→ Aim of the exercise
Take the data below and copy exactly the lines starting at the one with "ZrBi (space group" and finishing at the one with "ScIr5Si(130) slab (space", both included.

[Stored items]
—————

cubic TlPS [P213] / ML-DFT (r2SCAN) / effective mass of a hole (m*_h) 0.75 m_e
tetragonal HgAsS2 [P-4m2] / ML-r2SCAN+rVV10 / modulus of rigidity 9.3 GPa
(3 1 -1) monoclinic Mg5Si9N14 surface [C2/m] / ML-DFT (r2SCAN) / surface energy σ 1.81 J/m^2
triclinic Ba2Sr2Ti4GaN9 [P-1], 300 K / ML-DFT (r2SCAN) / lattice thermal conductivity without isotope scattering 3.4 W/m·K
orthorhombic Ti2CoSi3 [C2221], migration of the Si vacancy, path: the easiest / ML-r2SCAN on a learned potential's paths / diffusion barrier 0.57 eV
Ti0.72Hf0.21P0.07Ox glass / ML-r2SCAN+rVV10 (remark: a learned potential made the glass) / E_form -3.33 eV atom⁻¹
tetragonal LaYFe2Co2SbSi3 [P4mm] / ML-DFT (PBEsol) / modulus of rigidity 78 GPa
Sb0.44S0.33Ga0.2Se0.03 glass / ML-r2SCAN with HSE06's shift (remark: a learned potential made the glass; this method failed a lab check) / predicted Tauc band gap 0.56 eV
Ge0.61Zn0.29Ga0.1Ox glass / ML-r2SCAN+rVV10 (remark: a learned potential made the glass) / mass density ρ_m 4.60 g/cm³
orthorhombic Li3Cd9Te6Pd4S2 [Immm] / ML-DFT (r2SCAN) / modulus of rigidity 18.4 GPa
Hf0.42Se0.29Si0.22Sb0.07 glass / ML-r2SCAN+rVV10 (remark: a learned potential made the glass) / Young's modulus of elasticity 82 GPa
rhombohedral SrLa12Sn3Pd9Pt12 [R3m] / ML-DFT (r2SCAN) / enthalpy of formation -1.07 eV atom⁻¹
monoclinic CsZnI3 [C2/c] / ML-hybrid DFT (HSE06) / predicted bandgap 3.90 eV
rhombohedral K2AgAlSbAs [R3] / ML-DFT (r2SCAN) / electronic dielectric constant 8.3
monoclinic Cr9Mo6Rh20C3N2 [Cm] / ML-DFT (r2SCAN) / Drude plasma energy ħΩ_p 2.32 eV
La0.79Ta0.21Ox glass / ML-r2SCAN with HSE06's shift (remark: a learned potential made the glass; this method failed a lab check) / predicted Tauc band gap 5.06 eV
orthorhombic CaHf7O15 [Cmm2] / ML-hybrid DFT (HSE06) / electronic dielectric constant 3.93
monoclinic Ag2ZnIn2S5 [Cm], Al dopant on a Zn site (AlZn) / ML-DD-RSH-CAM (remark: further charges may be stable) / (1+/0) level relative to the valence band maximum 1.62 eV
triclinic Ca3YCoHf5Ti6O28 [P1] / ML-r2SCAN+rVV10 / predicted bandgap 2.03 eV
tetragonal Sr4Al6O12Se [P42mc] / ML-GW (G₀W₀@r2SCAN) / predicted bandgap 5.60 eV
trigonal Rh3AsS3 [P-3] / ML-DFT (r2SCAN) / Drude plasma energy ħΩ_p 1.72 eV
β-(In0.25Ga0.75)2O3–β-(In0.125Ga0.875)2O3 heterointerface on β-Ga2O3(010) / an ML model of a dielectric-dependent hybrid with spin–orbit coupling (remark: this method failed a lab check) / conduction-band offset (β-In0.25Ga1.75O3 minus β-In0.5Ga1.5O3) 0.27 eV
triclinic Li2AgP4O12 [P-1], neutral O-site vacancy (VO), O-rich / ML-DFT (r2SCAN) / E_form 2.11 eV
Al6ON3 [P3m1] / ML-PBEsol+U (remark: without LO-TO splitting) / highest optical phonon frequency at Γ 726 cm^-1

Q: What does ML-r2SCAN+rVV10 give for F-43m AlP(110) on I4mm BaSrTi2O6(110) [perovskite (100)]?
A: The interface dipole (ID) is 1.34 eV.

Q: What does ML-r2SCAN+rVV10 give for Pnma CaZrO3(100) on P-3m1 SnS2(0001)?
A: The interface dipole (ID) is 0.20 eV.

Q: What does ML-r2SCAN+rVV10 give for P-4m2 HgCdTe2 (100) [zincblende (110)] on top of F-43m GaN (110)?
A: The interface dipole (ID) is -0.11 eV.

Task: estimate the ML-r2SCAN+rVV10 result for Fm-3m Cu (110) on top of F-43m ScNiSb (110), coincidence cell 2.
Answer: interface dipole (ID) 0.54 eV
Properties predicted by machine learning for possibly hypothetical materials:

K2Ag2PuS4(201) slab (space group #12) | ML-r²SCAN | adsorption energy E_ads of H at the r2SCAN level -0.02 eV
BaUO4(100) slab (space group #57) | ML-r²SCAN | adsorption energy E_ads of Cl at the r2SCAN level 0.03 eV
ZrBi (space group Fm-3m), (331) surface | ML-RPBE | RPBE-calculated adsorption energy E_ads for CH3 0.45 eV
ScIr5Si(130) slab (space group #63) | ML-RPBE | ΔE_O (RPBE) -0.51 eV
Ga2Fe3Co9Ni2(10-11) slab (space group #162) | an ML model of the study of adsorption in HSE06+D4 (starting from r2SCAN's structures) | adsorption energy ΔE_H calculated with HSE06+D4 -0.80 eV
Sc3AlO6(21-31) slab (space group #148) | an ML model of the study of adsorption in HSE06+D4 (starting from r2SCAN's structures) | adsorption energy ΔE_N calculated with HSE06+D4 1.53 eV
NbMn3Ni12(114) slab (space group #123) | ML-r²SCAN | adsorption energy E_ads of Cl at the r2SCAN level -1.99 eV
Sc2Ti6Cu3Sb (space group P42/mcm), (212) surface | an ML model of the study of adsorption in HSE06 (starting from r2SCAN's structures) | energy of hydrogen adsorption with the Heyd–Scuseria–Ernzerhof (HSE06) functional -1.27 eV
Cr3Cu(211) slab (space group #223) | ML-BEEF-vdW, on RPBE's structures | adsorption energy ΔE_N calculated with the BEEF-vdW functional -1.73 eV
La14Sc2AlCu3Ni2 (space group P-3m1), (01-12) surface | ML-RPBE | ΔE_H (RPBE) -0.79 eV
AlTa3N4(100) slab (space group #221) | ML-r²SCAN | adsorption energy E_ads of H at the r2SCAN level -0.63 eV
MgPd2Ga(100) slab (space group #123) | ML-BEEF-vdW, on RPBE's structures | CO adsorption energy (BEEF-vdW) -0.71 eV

—————

→ Exercise result
ZrBi (space group Fm-3m), (331) surface | ML-RPBE | RPBE-calculated adsorption energy E_ads for CH3 0.45 eV
ScIr5Si(130) slab (space group #63) | ML-RPBE | ΔE_O (RPBE) -0.51 eV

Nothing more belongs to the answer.